> [What the task asks]:
Reproduce word for word, from the entries below, the line with "B 1.543 -10.919 7.273", the line with "B 4.623 -10.008 13.461", and every line between them, and nothing more.

Collected data
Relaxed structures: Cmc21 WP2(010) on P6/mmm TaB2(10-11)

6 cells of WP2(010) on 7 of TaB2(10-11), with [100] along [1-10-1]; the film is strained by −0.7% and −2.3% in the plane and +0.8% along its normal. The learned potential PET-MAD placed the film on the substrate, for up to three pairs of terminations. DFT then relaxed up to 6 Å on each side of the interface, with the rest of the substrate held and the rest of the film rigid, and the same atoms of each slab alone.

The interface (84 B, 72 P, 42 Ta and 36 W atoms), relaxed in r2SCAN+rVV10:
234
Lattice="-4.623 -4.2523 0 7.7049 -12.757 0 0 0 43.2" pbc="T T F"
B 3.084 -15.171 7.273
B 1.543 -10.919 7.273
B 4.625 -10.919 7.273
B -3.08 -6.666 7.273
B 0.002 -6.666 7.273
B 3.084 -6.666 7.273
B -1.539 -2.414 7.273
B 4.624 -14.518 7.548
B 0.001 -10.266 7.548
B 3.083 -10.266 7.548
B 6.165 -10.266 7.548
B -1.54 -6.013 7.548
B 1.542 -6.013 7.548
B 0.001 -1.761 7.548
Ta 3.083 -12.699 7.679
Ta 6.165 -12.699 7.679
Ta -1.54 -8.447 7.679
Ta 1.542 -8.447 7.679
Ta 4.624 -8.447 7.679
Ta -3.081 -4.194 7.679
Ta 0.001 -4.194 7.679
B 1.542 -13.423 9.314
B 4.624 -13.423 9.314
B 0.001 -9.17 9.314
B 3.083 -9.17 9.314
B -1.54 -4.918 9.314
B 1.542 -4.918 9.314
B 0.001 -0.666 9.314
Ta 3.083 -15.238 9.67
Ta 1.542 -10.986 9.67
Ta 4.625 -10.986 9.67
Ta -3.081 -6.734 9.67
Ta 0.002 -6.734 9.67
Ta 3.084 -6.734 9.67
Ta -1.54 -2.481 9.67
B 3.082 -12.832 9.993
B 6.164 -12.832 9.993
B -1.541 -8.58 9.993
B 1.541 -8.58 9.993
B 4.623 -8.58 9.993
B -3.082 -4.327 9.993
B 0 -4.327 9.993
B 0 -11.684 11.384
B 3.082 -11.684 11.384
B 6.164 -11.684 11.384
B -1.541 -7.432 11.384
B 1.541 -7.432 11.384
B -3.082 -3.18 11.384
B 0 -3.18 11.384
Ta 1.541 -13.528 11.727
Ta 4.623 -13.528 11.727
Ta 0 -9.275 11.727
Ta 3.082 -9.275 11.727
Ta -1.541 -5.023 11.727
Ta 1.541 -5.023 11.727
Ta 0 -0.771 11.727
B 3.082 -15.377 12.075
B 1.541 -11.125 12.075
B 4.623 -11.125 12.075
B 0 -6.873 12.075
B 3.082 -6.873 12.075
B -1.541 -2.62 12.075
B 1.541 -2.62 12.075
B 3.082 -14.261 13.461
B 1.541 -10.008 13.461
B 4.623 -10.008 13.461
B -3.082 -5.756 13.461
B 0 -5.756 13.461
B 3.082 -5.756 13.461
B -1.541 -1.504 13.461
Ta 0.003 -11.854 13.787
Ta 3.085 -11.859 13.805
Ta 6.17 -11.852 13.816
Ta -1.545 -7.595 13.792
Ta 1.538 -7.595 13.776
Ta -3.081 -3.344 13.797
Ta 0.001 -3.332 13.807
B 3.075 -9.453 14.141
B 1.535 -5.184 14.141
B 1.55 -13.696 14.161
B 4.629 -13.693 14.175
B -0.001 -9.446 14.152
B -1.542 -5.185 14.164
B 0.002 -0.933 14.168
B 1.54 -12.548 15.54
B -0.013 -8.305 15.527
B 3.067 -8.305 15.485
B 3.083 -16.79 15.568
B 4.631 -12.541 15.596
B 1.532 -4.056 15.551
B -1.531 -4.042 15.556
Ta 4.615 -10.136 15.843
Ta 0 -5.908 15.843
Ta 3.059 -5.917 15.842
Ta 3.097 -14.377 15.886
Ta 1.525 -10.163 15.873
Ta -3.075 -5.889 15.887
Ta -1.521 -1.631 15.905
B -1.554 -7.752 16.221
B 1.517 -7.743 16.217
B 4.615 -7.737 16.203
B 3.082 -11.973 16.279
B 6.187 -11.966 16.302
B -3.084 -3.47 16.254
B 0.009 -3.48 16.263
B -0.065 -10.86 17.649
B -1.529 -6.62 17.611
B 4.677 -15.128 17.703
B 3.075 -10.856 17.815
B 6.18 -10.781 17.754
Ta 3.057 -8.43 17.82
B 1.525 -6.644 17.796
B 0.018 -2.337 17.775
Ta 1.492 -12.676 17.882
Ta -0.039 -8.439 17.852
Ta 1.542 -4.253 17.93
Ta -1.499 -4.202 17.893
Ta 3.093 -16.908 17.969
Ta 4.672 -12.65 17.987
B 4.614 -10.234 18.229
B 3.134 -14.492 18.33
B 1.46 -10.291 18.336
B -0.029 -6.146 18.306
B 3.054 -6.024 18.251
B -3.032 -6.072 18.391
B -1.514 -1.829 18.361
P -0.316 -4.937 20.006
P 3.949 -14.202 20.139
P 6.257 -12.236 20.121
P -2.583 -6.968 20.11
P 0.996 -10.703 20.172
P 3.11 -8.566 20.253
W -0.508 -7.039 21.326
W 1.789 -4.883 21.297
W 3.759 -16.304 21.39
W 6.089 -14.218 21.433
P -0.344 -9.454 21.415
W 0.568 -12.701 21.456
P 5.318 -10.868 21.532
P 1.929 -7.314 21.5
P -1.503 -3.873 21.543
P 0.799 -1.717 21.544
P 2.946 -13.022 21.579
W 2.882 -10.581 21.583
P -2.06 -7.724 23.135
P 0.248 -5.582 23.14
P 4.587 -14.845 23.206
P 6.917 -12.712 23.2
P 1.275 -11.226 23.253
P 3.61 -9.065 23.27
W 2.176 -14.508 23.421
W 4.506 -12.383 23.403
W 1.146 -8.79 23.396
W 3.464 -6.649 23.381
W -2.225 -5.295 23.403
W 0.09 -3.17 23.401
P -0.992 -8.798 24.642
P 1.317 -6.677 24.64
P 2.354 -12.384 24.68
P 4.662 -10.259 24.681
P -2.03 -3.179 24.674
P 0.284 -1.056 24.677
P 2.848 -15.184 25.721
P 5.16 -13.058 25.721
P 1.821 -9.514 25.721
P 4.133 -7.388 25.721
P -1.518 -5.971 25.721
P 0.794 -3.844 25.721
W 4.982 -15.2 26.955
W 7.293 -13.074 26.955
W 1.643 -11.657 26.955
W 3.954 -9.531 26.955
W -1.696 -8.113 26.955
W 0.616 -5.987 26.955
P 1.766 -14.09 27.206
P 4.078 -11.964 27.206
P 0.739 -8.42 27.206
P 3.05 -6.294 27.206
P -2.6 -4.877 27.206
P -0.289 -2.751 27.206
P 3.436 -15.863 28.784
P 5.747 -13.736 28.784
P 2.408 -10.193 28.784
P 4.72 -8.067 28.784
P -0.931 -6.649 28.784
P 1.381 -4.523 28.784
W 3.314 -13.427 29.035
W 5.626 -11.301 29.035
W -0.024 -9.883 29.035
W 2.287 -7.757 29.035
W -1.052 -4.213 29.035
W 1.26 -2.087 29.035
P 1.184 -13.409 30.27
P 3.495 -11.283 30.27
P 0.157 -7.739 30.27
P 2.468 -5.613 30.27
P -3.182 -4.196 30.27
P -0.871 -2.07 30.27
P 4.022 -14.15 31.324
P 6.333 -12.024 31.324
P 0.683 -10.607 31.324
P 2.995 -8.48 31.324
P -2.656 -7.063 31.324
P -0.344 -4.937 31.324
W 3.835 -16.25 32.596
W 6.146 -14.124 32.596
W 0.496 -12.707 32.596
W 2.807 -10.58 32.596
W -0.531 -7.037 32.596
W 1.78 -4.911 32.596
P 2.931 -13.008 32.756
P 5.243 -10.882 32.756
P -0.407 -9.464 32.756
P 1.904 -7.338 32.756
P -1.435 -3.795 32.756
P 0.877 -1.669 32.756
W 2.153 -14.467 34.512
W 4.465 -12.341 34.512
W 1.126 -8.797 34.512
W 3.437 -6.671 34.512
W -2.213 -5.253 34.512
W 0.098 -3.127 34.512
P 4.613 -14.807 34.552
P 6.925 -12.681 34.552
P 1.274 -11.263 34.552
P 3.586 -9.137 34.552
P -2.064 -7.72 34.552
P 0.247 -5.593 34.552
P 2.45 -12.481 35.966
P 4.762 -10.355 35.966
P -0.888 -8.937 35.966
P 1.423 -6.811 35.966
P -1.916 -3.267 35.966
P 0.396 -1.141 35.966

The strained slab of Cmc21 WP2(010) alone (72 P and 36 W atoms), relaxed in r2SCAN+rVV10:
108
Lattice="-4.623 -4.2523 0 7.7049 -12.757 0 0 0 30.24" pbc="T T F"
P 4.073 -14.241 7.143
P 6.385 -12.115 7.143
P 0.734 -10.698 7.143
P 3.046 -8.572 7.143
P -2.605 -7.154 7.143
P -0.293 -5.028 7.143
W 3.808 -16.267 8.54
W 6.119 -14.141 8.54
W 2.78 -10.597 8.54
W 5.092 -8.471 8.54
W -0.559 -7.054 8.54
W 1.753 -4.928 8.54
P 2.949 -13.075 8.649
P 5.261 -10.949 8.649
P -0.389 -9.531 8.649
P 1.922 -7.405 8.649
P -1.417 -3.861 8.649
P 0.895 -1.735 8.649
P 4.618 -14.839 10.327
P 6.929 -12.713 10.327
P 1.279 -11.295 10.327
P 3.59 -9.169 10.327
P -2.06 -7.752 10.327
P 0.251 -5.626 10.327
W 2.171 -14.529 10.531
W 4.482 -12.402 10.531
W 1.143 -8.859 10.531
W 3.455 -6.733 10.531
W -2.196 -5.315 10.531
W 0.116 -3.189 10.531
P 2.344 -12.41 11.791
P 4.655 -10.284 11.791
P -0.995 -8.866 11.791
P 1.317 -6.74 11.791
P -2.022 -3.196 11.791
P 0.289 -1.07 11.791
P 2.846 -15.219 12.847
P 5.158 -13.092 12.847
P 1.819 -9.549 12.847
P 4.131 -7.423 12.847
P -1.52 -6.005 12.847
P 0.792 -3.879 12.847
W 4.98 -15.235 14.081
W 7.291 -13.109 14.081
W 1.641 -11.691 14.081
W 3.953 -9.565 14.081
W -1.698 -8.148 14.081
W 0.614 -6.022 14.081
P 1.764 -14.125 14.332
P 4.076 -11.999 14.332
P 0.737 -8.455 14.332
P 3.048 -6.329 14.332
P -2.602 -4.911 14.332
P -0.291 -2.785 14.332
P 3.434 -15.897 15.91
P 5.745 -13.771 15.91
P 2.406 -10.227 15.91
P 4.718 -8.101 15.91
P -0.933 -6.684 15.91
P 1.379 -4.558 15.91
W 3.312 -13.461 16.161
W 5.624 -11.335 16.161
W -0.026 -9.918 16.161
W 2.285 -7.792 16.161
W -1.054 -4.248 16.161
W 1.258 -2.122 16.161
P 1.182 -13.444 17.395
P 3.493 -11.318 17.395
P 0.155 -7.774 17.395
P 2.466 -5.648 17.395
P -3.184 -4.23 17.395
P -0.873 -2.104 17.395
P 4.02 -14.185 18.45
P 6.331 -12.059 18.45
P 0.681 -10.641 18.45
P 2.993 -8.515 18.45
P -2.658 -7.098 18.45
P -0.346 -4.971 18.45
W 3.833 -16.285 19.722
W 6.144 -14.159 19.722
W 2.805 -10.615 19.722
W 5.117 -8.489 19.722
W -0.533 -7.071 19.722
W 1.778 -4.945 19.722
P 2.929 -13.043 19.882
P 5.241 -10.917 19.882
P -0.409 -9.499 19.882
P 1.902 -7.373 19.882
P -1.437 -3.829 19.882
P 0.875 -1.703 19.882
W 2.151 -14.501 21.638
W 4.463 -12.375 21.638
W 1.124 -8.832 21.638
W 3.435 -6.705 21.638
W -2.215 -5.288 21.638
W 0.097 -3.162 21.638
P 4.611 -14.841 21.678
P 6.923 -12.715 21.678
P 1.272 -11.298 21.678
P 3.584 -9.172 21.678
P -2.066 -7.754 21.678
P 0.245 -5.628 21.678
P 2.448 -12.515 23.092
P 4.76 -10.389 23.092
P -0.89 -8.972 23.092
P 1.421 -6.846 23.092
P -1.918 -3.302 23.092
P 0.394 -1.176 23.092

> [Output for this exercise]:
B 1.543 -10.919 7.273
B 4.625 -10.919 7.273
B -3.08 -6.666 7.273
B 0.002 -6.666 7.273
B 3.084 -6.666 7.273
B -1.539 -2.414 7.273
B 4.624 -14.518 7.548
B 0.001 -10.266 7.548
B 3.083 -10.266 7.548
B 6.165 -10.266 7.548
B -1.54 -6.013 7.548
B 1.542 -6.013 7.548
B 0.001 -1.761 7.548
Ta 3.083 -12.699 7.679
Ta 6.165 -12.699 7.679
Ta -1.54 -8.447 7.679
Ta 1.542 -8.447 7.679
Ta 4.624 -8.447 7.679
Ta -3.081 -4.194 7.679
Ta 0.001 -4.194 7.679
B 1.542 -13.423 9.314
B 4.624 -13.423 9.314
B 0.001 -9.17 9.314
B 3.083 -9.17 9.314
B -1.54 -4.918 9.314
B 1.542 -4.918 9.314
B 0.001 -0.666 9.314
Ta 3.083 -15.238 9.67
Ta 1.542 -10.986 9.67
Ta 4.625 -10.986 9.67
Ta -3.081 -6.734 9.67
Ta 0.002 -6.734 9.67
Ta 3.084 -6.734 9.67
Ta -1.54 -2.481 9.67
B 3.082 -12.832 9.993
B 6.164 -12.832 9.993
B -1.541 -8.58 9.993
B 1.541 -8.58 9.993
B 4.623 -8.58 9.993
B -3.082 -4.327 9.993
B 0 -4.327 9.993
B 0 -11.684 11.384
B 3.082 -11.684 11.384
B 6.164 -11.684 11.384
B -1.541 -7.432 11.384
B 1.541 -7.432 11.384
B -3.082 -3.18 11.384
B 0 -3.18 11.384
Ta 1.541 -13.528 11.727
Ta 4.623 -13.528 11.727
Ta 0 -9.275 11.727
Ta 3.082 -9.275 11.727
Ta -1.541 -5.023 11.727
Ta 1.541 -5.023 11.727
Ta 0 -0.771 11.727
B 3.082 -15.377 12.075
B 1.541 -11.125 12.075
B 4.623 -11.125 12.075
B 0 -6.873 12.075
B 3.082 -6.873 12.075
B -1.541 -2.62 12.075
B 1.541 -2.62 12.075
B 3.082 -14.261 13.461
B 1.541 -10.008 13.461
B 4.623 -10.008 13.461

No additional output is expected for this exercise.